**Work to complete**
Go through the lines below and transcribe each one exactly.

- - -

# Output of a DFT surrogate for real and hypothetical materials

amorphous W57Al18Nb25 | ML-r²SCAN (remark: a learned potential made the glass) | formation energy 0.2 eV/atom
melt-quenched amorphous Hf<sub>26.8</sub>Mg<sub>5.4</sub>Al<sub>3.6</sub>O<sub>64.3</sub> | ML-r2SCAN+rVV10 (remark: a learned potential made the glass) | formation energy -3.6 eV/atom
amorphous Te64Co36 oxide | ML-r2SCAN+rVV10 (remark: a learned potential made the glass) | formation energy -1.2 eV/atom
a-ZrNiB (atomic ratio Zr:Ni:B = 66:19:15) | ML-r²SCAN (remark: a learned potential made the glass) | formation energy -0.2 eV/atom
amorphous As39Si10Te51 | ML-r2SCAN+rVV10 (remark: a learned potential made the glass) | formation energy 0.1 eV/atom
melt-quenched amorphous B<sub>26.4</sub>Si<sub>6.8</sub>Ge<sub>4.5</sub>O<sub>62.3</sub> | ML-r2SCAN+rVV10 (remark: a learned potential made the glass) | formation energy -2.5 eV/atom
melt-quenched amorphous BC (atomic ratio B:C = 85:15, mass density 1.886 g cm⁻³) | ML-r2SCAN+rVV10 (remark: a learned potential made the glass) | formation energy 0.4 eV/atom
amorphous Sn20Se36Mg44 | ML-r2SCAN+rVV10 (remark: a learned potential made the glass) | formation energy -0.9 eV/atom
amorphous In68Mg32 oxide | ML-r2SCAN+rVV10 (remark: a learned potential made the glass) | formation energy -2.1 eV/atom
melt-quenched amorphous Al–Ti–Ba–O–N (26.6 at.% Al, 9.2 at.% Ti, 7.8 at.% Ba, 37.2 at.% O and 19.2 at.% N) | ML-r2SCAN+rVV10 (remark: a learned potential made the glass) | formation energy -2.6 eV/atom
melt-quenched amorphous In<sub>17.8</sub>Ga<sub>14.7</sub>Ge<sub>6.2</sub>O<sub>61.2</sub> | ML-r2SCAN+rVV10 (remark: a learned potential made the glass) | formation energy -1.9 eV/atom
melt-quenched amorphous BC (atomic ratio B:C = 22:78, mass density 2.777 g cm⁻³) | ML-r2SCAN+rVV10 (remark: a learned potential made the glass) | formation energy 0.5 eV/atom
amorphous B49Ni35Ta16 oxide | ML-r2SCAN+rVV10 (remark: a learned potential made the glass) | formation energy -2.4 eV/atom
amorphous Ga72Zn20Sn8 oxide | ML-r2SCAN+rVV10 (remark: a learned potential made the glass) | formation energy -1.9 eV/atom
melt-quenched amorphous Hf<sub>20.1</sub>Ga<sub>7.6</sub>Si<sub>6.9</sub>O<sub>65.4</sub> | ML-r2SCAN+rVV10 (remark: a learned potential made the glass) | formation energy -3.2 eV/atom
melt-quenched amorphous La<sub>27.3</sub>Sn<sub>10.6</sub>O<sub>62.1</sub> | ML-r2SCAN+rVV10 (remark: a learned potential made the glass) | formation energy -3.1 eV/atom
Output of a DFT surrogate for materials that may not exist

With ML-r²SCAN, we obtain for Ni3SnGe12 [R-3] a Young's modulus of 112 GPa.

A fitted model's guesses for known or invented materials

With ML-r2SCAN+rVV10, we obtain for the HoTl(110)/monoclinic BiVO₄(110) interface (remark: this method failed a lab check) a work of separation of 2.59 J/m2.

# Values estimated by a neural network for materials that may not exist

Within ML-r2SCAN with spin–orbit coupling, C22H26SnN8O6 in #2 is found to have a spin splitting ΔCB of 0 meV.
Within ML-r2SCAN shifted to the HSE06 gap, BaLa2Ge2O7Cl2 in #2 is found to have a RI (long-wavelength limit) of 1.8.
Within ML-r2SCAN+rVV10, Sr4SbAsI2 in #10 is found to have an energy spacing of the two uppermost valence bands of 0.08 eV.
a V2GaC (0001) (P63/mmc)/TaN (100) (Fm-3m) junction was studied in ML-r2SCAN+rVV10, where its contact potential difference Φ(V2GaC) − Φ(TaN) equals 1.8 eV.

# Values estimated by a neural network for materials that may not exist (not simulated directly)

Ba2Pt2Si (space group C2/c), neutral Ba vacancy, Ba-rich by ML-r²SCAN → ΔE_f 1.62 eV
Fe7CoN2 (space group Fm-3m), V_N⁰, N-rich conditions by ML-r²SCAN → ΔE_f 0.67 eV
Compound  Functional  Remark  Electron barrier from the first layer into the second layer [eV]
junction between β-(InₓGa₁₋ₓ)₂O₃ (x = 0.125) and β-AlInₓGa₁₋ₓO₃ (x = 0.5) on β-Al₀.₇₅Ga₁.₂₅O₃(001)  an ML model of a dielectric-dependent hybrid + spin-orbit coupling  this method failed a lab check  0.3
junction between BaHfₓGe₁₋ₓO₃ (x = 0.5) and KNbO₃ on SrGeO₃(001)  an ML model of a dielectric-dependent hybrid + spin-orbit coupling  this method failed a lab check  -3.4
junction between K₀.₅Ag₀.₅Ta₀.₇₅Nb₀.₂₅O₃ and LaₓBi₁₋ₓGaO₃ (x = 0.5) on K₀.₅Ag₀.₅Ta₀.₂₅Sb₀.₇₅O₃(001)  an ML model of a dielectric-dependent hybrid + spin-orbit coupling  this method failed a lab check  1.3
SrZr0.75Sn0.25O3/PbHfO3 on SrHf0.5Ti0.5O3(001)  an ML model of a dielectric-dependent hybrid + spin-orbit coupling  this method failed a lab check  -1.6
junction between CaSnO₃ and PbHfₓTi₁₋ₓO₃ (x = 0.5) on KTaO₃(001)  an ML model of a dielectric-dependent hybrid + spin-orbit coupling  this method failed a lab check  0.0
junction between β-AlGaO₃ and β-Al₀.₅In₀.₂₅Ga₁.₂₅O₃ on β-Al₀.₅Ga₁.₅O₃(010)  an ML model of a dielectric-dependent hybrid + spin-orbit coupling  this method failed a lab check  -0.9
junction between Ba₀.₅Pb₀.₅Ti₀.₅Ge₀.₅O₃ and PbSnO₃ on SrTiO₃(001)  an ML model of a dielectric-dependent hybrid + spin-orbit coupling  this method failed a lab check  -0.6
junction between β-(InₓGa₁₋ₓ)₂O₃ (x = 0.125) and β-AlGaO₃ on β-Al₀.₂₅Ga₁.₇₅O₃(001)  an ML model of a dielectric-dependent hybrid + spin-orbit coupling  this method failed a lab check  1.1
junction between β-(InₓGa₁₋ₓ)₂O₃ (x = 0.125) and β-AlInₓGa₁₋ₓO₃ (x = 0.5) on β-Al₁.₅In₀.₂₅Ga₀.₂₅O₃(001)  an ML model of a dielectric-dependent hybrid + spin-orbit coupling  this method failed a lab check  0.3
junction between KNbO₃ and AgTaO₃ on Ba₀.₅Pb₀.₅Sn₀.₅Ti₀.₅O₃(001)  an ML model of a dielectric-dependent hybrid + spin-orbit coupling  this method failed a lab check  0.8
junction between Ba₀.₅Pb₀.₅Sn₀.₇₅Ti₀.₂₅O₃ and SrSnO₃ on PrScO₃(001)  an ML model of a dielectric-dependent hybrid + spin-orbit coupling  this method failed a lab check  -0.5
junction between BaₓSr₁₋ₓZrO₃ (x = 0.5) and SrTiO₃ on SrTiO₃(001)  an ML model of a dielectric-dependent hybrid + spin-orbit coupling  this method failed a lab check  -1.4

- - -

**Output of the task**
# Output of a DFT surrogate for real and hypothetical materials

amorphous W57Al18Nb25 | ML-r²SCAN (remark: a learned potential made the glass) | formation energy 0.2 eV/atom
melt-quenched amorphous Hf<sub>26.8</sub>Mg<sub>5.4</sub>Al<sub>3.6</sub>O<sub>64.3</sub> | ML-r2SCAN+rVV10 (remark: a learned potential made the glass) | formation energy -3.6 eV/atom
amorphous Te64Co36 oxide | ML-r2SCAN+rVV10 (remark: a learned potential made the glass) | formation energy -1.2 eV/atom
a-ZrNiB (atomic ratio Zr:Ni:B = 66:19:15) | ML-r²SCAN (remark: a learned potential made the glass) | formation energy -0.2 eV/atom
amorphous As39Si10Te51 | ML-r2SCAN+rVV10 (remark: a learned potential made the glass) | formation energy 0.1 eV/atom
melt-quenched amorphous B<sub>26.4</sub>Si<sub>6.8</sub>Ge<sub>4.5</sub>O<sub>62.3</sub> | ML-r2SCAN+rVV10 (remark: a learned potential made the glass) | formation energy -2.5 eV/atom
melt-quenched amorphous BC (atomic ratio B:C = 85:15, mass density 1.886 g cm⁻³) | ML-r2SCAN+rVV10 (remark: a learned potential made the glass) | formation energy 0.4 eV/atom
amorphous Sn20Se36Mg44 | ML-r2SCAN+rVV10 (remark: a learned potential made the glass) | formation energy -0.9 eV/atom
amorphous In68Mg32 oxide | ML-r2SCAN+rVV10 (remark: a learned potential made the glass) | formation energy -2.1 eV/atom
melt-quenched amorphous Al–Ti–Ba–O–N (26.6 at.% Al, 9.2 at.% Ti, 7.8 at.% Ba, 37.2 at.% O and 19.2 at.% N) | ML-r2SCAN+rVV10 (remark: a learned potential made the glass) | formation energy -2.6 eV/atom
melt-quenched amorphous In<sub>17.8</sub>Ga<sub>14.7</sub>Ge<sub>6.2</sub>O<sub>61.2</sub> | ML-r2SCAN+rVV10 (remark: a learned potential made the glass) | formation energy -1.9 eV/atom
melt-quenched amorphous BC (atomic ratio B:C = 22:78, mass density 2.777 g cm⁻³) | ML-r2SCAN+rVV10 (remark: a learned potential made the glass) | formation energy 0.5 eV/atom
amorphous B49Ni35Ta16 oxide | ML-r2SCAN+rVV10 (remark: a learned potential made the glass) | formation energy -2.4 eV/atom
amorphous Ga72Zn20Sn8 oxide | ML-r2SCAN+rVV10 (remark: a learned potential made the glass) | formation energy -1.9 eV/atom
melt-quenched amorphous Hf<sub>20.1</sub>Ga<sub>7.6</sub>Si<sub>6.9</sub>O<sub>65.4</sub> | ML-r2SCAN+rVV10 (remark: a learned potential made the glass) | formation energy -3.2 eV/atom
melt-quenched amorphous La<sub>27.3</sub>Sn<sub>10.6</sub>O<sub>62.1</sub> | ML-r2SCAN+rVV10 (remark: a learned potential made the glass) | formation energy -3.1 eV/atom
Output of a DFT surrogate for materials that may not exist

With ML-r²SCAN, we obtain for Ni3SnGe12 [R-3] a Young's modulus of 112 GPa.

A fitted model's guesses for known or invented materials

With ML-r2SCAN+rVV10, we obtain for the HoTl(110)/monoclinic BiVO₄(110) interface (remark: this method failed a lab check) a work of separation of 2.59 J/m2.

# Values estimated by a neural network for materials that may not exist

Within ML-r2SCAN with spin–orbit coupling, C22H26SnN8O6 in #2 is found to have a spin splitting ΔCB of 0 meV.
Within ML-r2SCAN shifted to the HSE06 gap, BaLa2Ge2O7Cl2 in #2 is found to have a RI (long-wavelength limit) of 1.8.
Within ML-r2SCAN+rVV10, Sr4SbAsI2 in #10 is found to have an energy spacing of the two uppermost valence bands of 0.08 eV.
a V2GaC (0001) (P63/mmc)/TaN (100) (Fm-3m) junction was studied in ML-r2SCAN+rVV10, where its contact potential difference Φ(V2GaC) − Φ(TaN) equals 1.8 eV.

# Values estimated by a neural network for materials that may not exist (not simulated directly)

Ba2Pt2Si (space group C2/c), neutral Ba vacancy, Ba-rich by ML-r²SCAN → ΔE_f 1.62 eV
Fe7CoN2 (space group Fm-3m), V_N⁰, N-rich conditions by ML-r²SCAN → ΔE_f 0.67 eV
Compound  Functional  Remark  Electron barrier from the first layer into the second layer [eV]
junction between β-(InₓGa₁₋ₓ)₂O₃ (x = 0.125) and β-AlInₓGa₁₋ₓO₃ (x = 0.5) on β-Al₀.₇₅Ga₁.₂₅O₃(001)  an ML model of a dielectric-dependent hybrid + spin-orbit coupling  this method failed a lab check  0.3
junction between BaHfₓGe₁₋ₓO₃ (x = 0.5) and KNbO₃ on SrGeO₃(001)  an ML model of a dielectric-dependent hybrid + spin-orbit coupling  this method failed a lab check  -3.4
junction between K₀.₅Ag₀.₅Ta₀.₇₅Nb₀.₂₅O₃ and LaₓBi₁₋ₓGaO₃ (x = 0.5) on K₀.₅Ag₀.₅Ta₀.₂₅Sb₀.₇₅O₃(001)  an ML model of a dielectric-dependent hybrid + spin-orbit coupling  this method failed a lab check  1.3
SrZr0.75Sn0.25O3/PbHfO3 on SrHf0.5Ti0.5O3(001)  an ML model of a dielectric-dependent hybrid + spin-orbit coupling  this method failed a lab check  -1.6
junction between CaSnO₃ and PbHfₓTi₁₋ₓO₃ (x = 0.5) on KTaO₃(001)  an ML model of a dielectric-dependent hybrid + spin-orbit coupling  this method failed a lab check  0.0
junction between β-AlGaO₃ and β-Al₀.₅In₀.₂₅Ga₁.₂₅O₃ on β-Al₀.₅Ga₁.₅O₃(010)  an ML model of a dielectric-dependent hybrid + spin-orbit coupling  this method failed a lab check  -0.9
junction between Ba₀.₅Pb₀.₅Ti₀.₅Ge₀.₅O₃ and PbSnO₃ on SrTiO₃(001)  an ML model of a dielectric-dependent hybrid + spin-orbit coupling  this method failed a lab check  -0.6
junction between β-(InₓGa₁₋ₓ)₂O₃ (x = 0.125) and β-AlGaO₃ on β-Al₀.₂₅Ga₁.₇₅O₃(001)  an ML model of a dielectric-dependent hybrid + spin-orbit coupling  this method failed a lab check  1.1
junction between β-(InₓGa₁₋ₓ)₂O₃ (x = 0.125) and β-AlInₓGa₁₋ₓO₃ (x = 0.5) on β-Al₁.₅In₀.₂₅Ga₀.₂₅O₃(001)  an ML model of a dielectric-dependent hybrid + spin-orbit coupling  this method failed a lab check  0.3
junction between KNbO₃ and AgTaO₃ on Ba₀.₅Pb₀.₅Sn₀.₅Ti₀.₅O₃(001)  an ML model of a dielectric-dependent hybrid + spin-orbit coupling  this method failed a lab check  0.8
junction between Ba₀.₅Pb₀.₅Sn₀.₇₅Ti₀.₂₅O₃ and SrSnO₃ on PrScO₃(001)  an ML model of a dielectric-dependent hybrid + spin-orbit coupling  this method failed a lab check  -0.5
junction between BaₓSr₁₋ₓZrO₃ (x = 0.5) and SrTiO₃ on SrTiO₃(001)  an ML model of a dielectric-dependent hybrid + spin-orbit coupling  this method failed a lab check  -1.4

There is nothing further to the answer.